> **Your assignment**
Below is a listing. Quote from it, exactly, the lines from the one containing "mass 3.6 m_e" down to the one containing "states 4.00 eV", both ends included, and nothing else.

> **Data shown**
Estimates, from a fitted model

Columns: ML-estimated static dielectric constant; ML-estimated electronic permittivity; ML-estimated thermal conductivity [W m⁻¹ K⁻¹]; ML-estimated highest optical phonon frequency [cm⁻¹]
CI0.75Re0.25 5.9 5.1 3.2 1597
Ba4SmCo3O10 [Cm] 18 4.7 1.6 691
Sr4Zr3O10 36 4.0 3.0 742
PbBiO(VO4) 32 5.1 1.3 891
ErNbS6Ti 38 11 1.7 411
Bi2S3O9 18 3.9 1.5 1087
BaHf(GeTe3)3 17 10 0.48 250
O14Rb3Ta5 [Pbam] 34 3.9 2.1 945
NbGdTiO6 31 5.0 2.4 855
YTiNbO6 25 4.8 2.5 855
Ti0.25Zr0.25Hf0.2375Ru0.0125Sn0.25O2 [Pbcn] 27 4.7 3.1 797
CeYTaSe6 [Pnma] 22 10 0.9 249
NiO0.93F0.07 11 5.0 17 491
Na0.98CrAg1.02S4 11 6.9 0.9 443
Yb2FeSe4 [Fd-3m] 14 7.5 1.6 230
Li3.12P0.96V0.04O4 5.9 2.3 4.6 1136
BiRuO4 48 14 3.2 687
SrSnGeS5 14 5.5 1.0 418
TiErNbO6 26 4.9 2.2 868
Na0.97K0.03CrF4 [P-62m] 5.9 2.1 2.1 629
Si3GePbO9 11 3.1 1.9 1152
BeAlGe0.5Si0.5O5H 7.0 2.8 5.7 1811
Ba2GeBr3NO 9 3.6 1.0 894
Na6NiSe4 9 4.3 1.4 260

ML estimates for real and hypothetical materials

* HfZrBeSe (hafnium zirconium beryllium selenide) (P3̄m1): ML-r2SCAN meta-GGA plasma frequency 2.72 eV
* BaSbO₂I (Cmcm), barium vacancy (V_{Ba}): ML-HSE06 hybrid DFT (remark: further charges may be stable) transition level above valence band (0/-1) 0.53 eV
* SrTe (100) [Fm3̄m]/TiH₂ (101) [I4/mmm]: ML-r²SCAN+rVV10 (remark: this method failed a lab check) work of separation 0.69 J/m²
* amorphous Al45Ta30Si25 oxide: ML-r²SCAN+rVV10 (remark: a learned potential made the glass) Young's modulus 94 GPa
* AgPrO₂ (silver praseodymium oxide) (P2₁/c), substitutional zirconium on the praseodymium site (Zr_{Pr}): ML-r²SCAN with HSE06 band edges (remark: further charges may be stable; 4f levels left out) transition level above valence band (+1/0) 2.52 eV
* polonium (Im3̄m), Cr at infinite dilution: ML-r2SCAN meta-GGA heat of solution from its element -0.10 eV
* C₁₂Br₁₀FP₃O (P2₁): ML-r²SCAN+rVV10 hole mass 6.2 m_e
* Ge₀.₅₃₁₂₅Si₀.₄₆₈₇₅–InAs heterointerface grown on Ge(001): ML-HSE06 + SOC (remark: this method failed a lab check) hole barrier from the first layer into the second -0.09 eV
* ZrTi₃Mn₄O₁₂ (zirconium titanium manganese oxide) (C2/c): ML-r2SCAN meta-GGA electron effective mass 3.6 m_e
* a-La₀.₅₁Si₀.₄₉O₁.₅₉₃N₀.₁₀₂: ML-r2SCAN meta-GGA (remark: a learned potential made the glass) estimated gap with tail states 4.00 eV
* Sb₂Te₃ (0001) [R3̄m]/CsPbF₃ (110) [Pm3̄m]: ML-r²SCAN+rVV10 (remark: this method failed a lab check) work of separation 0.22 J/m²
* Cs₄Cr₄Pt₆SeS₁₃(101̄0) (P6₃mc): ML-r²SCAN+rVV10 surface energy 0.49 J/m2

> **Result**
* ZrTi₃Mn₄O₁₂ (zirconium titanium manganese oxide) (C2/c): ML-r2SCAN meta-GGA electron effective mass 3.6 m_e
* a-La₀.₅₁Si₀.₄₉O₁.₅₉₃N₀.₁₀₂: ML-r2SCAN meta-GGA (remark: a learned potential made the glass) estimated gap with tail states 4.00 eV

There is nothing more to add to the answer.